_ACTIVITY_. Give again, word for word, every line below from the one that has "- Rh4Ni [Immm]: MACE-MPA-0" through the one that has "- MnCo2Sn3 [Cmmm]: r²SCAN", both included, and no others.

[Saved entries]
>>>

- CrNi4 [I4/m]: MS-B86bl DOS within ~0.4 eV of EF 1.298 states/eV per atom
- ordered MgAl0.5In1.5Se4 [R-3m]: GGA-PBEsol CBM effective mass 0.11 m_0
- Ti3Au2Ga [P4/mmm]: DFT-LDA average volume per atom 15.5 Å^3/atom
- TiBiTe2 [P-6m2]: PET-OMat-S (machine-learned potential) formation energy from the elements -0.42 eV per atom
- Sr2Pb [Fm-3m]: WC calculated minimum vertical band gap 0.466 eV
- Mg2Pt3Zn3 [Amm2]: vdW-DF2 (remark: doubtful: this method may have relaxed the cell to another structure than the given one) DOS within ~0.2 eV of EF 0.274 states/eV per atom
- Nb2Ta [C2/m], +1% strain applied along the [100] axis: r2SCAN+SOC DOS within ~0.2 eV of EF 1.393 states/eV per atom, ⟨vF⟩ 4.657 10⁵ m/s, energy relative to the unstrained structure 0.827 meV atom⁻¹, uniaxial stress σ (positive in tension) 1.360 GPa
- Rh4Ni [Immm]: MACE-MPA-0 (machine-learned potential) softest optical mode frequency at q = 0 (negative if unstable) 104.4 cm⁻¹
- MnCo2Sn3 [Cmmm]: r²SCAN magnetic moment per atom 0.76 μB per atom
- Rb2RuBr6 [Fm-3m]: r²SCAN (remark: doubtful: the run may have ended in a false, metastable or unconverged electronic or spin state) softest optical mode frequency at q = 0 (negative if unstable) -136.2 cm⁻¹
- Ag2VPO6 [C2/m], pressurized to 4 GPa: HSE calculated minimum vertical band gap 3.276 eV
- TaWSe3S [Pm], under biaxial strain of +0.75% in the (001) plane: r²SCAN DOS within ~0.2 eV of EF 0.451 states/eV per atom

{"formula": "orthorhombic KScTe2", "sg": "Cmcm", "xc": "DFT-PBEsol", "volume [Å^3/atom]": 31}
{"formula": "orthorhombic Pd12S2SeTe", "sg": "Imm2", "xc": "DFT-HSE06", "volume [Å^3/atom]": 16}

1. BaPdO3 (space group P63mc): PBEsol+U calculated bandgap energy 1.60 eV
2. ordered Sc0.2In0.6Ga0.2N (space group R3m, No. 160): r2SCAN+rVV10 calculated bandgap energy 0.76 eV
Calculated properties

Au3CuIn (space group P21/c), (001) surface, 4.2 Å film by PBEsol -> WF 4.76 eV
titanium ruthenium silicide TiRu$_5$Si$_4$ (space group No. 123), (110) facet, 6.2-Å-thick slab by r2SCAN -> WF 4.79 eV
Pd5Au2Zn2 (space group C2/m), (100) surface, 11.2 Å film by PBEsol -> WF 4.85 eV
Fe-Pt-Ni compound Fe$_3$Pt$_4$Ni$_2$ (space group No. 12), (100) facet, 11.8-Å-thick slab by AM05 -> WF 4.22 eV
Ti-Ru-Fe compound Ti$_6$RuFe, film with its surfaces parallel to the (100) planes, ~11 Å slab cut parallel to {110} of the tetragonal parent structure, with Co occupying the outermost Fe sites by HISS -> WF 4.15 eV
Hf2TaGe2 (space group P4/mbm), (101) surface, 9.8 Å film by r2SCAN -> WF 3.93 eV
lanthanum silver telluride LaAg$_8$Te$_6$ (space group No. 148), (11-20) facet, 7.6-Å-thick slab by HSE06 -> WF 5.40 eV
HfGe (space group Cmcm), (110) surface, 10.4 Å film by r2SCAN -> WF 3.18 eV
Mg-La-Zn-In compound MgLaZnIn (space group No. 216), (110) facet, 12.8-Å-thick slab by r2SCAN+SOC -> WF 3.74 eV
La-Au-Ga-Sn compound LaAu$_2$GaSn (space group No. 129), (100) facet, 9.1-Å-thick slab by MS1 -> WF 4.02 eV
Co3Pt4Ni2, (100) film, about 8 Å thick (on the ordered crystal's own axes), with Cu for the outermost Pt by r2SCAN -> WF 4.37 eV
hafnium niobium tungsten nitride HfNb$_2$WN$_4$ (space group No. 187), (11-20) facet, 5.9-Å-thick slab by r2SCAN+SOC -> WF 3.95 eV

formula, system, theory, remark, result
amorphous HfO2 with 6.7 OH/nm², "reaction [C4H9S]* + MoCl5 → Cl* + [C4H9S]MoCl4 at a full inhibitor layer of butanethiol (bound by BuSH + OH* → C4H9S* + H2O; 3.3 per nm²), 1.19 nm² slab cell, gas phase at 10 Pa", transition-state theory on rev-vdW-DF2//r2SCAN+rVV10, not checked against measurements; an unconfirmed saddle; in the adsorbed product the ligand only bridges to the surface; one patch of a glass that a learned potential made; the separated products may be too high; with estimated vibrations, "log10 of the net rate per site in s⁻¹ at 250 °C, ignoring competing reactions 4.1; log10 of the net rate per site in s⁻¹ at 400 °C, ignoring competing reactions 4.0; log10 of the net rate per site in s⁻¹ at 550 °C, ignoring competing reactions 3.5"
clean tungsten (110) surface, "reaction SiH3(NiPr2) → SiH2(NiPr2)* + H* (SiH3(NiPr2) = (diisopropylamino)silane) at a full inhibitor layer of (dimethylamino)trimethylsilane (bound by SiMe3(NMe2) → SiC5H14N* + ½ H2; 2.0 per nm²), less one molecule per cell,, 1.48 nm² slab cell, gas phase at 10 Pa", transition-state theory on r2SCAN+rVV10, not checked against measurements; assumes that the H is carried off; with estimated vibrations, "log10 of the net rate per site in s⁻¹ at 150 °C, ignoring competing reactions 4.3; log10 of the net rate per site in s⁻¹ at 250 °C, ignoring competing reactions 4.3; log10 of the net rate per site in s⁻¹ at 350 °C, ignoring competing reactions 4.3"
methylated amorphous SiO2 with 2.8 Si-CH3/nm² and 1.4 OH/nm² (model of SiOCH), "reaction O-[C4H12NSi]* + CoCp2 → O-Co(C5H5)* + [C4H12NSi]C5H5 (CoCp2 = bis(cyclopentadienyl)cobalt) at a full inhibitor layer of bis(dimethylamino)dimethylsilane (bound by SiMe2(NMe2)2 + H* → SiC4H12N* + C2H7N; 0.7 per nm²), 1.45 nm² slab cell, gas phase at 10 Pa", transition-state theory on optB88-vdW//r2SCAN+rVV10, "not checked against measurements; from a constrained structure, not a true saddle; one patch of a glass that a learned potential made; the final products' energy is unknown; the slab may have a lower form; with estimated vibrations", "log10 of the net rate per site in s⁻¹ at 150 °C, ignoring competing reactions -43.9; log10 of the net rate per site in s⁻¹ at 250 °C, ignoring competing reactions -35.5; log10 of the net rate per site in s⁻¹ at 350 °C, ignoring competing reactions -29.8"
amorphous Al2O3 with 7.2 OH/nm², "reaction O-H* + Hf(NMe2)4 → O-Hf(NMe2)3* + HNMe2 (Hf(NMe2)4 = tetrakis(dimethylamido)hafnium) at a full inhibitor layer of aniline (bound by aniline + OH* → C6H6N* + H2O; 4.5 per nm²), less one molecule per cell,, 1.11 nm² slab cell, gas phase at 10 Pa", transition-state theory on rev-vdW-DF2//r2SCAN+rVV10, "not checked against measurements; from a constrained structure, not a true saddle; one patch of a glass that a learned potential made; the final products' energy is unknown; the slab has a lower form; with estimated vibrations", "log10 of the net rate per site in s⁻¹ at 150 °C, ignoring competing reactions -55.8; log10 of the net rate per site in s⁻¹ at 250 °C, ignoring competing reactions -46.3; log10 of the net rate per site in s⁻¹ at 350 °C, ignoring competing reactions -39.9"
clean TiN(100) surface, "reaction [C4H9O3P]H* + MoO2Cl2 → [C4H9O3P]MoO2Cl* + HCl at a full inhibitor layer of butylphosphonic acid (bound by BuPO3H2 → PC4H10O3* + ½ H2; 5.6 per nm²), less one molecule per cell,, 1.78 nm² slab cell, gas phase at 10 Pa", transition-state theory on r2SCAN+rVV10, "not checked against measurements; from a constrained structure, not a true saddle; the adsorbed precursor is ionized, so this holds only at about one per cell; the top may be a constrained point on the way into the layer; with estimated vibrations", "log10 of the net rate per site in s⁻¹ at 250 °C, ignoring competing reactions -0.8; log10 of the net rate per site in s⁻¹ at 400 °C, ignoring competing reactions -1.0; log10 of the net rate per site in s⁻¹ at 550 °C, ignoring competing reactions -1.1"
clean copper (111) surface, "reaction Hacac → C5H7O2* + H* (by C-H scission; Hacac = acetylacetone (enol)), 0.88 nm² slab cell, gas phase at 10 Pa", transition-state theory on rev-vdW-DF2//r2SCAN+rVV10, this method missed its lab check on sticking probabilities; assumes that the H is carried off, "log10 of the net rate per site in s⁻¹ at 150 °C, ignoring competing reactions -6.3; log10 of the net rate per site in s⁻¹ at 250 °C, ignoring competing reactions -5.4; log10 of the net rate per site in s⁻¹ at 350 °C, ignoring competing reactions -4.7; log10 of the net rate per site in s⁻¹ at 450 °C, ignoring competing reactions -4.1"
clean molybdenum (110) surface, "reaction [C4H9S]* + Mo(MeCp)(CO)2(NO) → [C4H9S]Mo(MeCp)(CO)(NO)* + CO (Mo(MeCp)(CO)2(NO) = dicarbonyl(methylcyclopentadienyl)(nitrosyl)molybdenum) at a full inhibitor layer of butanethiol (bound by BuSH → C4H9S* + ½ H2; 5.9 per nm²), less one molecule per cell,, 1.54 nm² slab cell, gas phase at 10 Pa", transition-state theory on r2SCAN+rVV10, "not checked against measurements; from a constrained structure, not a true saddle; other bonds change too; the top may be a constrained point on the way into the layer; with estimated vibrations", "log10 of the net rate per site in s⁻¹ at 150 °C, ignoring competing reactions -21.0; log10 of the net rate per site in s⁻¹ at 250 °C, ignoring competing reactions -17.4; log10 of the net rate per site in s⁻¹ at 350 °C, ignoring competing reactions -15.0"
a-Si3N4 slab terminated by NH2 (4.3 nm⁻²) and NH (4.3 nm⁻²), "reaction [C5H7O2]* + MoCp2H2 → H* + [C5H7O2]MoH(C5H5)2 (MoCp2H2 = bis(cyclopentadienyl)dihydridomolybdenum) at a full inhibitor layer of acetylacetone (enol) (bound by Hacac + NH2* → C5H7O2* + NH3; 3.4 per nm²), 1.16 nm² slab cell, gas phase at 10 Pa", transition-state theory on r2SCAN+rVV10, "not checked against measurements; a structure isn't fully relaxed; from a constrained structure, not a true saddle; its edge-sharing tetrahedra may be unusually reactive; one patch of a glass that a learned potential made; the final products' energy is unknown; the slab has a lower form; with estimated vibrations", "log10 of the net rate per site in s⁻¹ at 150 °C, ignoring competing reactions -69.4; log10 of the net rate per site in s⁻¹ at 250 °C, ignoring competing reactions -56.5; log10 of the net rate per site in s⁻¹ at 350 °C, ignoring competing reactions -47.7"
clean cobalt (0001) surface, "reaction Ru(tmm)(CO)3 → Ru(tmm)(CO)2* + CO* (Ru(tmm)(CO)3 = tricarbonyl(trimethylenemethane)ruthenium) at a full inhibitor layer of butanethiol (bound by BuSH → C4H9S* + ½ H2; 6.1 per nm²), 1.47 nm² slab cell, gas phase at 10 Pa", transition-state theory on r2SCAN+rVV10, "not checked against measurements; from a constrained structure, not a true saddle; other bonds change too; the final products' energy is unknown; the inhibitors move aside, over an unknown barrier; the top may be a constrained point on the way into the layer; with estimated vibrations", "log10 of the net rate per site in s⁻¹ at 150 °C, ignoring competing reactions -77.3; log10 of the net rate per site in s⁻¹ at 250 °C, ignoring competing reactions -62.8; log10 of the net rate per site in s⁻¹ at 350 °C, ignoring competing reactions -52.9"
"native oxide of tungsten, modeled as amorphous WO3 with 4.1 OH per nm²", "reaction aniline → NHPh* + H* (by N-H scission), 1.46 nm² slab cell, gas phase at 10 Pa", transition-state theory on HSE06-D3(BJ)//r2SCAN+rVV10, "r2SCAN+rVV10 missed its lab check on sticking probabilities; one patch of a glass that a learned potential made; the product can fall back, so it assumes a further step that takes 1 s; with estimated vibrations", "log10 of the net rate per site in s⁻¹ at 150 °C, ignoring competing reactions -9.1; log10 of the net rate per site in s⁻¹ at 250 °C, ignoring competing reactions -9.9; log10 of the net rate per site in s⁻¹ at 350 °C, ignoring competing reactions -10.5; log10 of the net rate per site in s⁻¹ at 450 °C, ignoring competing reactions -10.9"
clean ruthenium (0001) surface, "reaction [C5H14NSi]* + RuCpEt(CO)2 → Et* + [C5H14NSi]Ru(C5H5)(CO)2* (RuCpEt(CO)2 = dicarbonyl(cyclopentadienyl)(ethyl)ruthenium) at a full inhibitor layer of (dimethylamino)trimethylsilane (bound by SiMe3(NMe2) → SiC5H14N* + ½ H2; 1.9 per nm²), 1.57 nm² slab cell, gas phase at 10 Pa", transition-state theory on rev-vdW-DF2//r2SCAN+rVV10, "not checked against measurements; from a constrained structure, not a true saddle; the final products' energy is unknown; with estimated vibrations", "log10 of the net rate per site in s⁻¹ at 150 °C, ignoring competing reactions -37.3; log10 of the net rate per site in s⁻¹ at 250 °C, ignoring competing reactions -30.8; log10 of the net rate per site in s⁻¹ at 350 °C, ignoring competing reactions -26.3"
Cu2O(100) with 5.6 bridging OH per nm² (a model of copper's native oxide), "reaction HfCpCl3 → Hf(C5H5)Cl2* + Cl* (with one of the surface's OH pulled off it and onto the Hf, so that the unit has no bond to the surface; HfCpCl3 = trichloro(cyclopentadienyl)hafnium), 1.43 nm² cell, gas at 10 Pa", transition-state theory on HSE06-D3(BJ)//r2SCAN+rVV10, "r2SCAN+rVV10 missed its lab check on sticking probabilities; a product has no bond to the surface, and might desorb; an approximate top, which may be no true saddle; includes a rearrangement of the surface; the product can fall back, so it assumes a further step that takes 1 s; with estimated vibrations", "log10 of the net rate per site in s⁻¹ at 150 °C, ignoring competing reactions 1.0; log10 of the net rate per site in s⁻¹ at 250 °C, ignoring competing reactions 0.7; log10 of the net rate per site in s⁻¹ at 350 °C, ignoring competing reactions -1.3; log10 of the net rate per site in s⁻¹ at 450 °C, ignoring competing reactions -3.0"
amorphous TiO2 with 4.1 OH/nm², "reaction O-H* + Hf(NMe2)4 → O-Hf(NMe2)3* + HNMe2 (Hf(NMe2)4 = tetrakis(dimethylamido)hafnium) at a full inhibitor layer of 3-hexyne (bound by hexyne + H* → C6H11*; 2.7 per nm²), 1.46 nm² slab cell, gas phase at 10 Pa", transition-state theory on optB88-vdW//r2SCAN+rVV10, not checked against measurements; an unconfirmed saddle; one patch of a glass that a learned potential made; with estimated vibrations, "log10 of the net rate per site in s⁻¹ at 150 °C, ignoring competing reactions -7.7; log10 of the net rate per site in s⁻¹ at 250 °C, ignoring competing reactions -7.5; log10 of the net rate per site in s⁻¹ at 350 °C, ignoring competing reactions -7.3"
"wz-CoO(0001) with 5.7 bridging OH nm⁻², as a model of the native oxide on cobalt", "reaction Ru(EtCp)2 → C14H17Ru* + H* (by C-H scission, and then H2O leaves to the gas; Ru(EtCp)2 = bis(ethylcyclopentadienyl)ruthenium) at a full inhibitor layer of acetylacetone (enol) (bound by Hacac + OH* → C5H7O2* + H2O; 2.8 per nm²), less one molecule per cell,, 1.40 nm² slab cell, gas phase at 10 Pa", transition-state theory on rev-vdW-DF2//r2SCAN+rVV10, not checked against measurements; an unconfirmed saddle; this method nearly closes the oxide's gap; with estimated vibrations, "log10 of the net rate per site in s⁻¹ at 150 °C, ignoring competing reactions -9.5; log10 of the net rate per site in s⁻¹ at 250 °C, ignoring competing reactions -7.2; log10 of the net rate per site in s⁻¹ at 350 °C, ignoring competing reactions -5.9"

<<<

_RESPONSE_.
- Rh4Ni [Immm]: MACE-MPA-0 (machine-learned potential) softest optical mode frequency at q = 0 (negative if unstable) 104.4 cm⁻¹
- MnCo2Sn3 [Cmmm]: r²SCAN magnetic moment per atom 0.76 μB per atom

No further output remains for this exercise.